### Problem
Only those lines in the data below from the line containing "velocity 319.7 K |" through the line containing "262.6 GPa |", both included, should be restated word for word.

Stored data:

+--

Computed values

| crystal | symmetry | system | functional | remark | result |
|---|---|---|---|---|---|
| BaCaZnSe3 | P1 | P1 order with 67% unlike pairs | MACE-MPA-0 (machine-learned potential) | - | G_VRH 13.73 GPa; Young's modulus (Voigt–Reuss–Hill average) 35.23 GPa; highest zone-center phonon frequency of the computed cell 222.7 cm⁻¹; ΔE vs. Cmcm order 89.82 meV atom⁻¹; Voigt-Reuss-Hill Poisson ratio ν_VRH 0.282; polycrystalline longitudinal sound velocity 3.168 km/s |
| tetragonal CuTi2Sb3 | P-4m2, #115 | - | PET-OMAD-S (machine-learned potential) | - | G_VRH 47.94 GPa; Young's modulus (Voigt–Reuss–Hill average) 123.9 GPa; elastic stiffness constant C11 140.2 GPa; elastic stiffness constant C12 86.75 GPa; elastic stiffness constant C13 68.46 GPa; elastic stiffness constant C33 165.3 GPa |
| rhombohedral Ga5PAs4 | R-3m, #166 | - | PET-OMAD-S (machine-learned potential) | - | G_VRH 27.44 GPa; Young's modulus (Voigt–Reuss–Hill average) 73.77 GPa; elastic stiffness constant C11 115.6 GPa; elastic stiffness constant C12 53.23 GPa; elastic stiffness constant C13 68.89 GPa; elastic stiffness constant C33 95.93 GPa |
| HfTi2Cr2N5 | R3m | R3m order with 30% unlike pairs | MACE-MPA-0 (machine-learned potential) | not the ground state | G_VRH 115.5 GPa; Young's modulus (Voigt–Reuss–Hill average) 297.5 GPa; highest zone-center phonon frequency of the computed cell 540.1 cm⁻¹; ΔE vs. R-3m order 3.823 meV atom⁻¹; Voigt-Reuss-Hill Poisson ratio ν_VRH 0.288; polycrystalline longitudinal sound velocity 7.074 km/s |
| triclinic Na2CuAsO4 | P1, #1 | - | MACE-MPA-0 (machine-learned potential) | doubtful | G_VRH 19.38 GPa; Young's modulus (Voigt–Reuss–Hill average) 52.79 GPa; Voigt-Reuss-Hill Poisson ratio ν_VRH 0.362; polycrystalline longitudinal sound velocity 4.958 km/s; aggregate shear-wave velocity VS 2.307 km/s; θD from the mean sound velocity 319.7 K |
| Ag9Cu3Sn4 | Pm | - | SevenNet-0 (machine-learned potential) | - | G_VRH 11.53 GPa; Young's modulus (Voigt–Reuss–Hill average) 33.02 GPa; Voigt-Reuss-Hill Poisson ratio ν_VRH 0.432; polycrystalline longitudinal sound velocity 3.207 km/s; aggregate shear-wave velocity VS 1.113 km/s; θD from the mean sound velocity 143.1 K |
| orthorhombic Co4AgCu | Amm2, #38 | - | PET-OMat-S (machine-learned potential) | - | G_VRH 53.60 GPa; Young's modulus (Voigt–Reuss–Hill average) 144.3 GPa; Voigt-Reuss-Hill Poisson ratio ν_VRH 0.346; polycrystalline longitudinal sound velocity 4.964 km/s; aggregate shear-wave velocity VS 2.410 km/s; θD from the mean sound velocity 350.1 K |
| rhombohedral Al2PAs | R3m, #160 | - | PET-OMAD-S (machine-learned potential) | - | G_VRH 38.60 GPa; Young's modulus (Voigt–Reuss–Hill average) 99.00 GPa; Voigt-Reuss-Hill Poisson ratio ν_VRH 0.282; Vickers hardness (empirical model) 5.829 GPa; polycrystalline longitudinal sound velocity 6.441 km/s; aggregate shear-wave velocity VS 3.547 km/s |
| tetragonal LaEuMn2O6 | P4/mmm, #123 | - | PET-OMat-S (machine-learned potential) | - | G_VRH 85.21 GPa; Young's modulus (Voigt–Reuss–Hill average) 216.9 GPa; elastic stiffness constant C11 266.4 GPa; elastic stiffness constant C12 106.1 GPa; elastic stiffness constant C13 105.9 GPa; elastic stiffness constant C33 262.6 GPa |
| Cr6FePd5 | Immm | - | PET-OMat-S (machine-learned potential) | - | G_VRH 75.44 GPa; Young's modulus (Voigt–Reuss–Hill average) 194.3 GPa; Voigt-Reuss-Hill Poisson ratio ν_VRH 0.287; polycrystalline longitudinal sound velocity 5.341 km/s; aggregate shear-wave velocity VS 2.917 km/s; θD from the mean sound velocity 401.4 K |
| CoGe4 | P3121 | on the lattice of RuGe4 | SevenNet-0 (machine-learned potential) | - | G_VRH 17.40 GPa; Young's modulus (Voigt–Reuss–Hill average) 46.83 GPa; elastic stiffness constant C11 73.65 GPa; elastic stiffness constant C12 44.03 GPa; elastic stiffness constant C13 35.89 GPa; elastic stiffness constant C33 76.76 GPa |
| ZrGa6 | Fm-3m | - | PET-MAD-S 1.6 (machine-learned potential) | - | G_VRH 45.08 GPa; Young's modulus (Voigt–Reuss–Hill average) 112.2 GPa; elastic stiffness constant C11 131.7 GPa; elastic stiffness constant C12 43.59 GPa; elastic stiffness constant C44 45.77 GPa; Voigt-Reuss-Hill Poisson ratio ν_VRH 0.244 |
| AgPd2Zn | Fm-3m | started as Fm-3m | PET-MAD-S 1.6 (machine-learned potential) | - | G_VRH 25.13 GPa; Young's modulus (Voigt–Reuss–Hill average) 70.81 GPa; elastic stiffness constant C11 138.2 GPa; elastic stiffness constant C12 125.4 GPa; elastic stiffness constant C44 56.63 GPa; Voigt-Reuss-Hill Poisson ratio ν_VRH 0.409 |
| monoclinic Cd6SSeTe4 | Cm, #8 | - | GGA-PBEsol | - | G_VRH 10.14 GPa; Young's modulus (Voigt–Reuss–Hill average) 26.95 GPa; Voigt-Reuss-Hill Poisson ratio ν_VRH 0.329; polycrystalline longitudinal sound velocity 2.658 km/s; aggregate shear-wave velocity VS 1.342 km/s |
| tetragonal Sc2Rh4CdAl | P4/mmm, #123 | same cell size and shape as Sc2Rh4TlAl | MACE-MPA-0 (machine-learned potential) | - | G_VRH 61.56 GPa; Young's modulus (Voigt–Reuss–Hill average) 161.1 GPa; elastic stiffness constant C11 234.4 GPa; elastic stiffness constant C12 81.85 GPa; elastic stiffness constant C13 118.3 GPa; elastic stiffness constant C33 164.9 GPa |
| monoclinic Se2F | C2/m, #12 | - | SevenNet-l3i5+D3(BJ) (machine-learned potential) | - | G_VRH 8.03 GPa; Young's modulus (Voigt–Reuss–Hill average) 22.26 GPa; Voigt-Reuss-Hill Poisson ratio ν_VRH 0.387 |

+--

### Solution for this problem
| triclinic Na2CuAsO4 | P1, #1 | - | MACE-MPA-0 (machine-learned potential) | doubtful | G_VRH 19.38 GPa; Young's modulus (Voigt–Reuss–Hill average) 52.79 GPa; Voigt-Reuss-Hill Poisson ratio ν_VRH 0.362; polycrystalline longitudinal sound velocity 4.958 km/s; aggregate shear-wave velocity VS 2.307 km/s; θD from the mean sound velocity 319.7 K |
| Ag9Cu3Sn4 | Pm | - | SevenNet-0 (machine-learned potential) | - | G_VRH 11.53 GPa; Young's modulus (Voigt–Reuss–Hill average) 33.02 GPa; Voigt-Reuss-Hill Poisson ratio ν_VRH 0.432; polycrystalline longitudinal sound velocity 3.207 km/s; aggregate shear-wave velocity VS 1.113 km/s; θD from the mean sound velocity 143.1 K |
| orthorhombic Co4AgCu | Amm2, #38 | - | PET-OMat-S (machine-learned potential) | - | G_VRH 53.60 GPa; Young's modulus (Voigt–Reuss–Hill average) 144.3 GPa; Voigt-Reuss-Hill Poisson ratio ν_VRH 0.346; polycrystalline longitudinal sound velocity 4.964 km/s; aggregate shear-wave velocity VS 2.410 km/s; θD from the mean sound velocity 350.1 K |
| rhombohedral Al2PAs | R3m, #160 | - | PET-OMAD-S (machine-learned potential) | - | G_VRH 38.60 GPa; Young's modulus (Voigt–Reuss–Hill average) 99.00 GPa; Voigt-Reuss-Hill Poisson ratio ν_VRH 0.282; Vickers hardness (empirical model) 5.829 GPa; polycrystalline longitudinal sound velocity 6.441 km/s; aggregate shear-wave velocity VS 3.547 km/s |
| tetragonal LaEuMn2O6 | P4/mmm, #123 | - | PET-OMat-S (machine-learned potential) | - | G_VRH 85.21 GPa; Young's modulus (Voigt–Reuss–Hill average) 216.9 GPa; elastic stiffness constant C11 266.4 GPa; elastic stiffness constant C12 106.1 GPa; elastic stiffness constant C13 105.9 GPa; elastic stiffness constant C33 262.6 GPa |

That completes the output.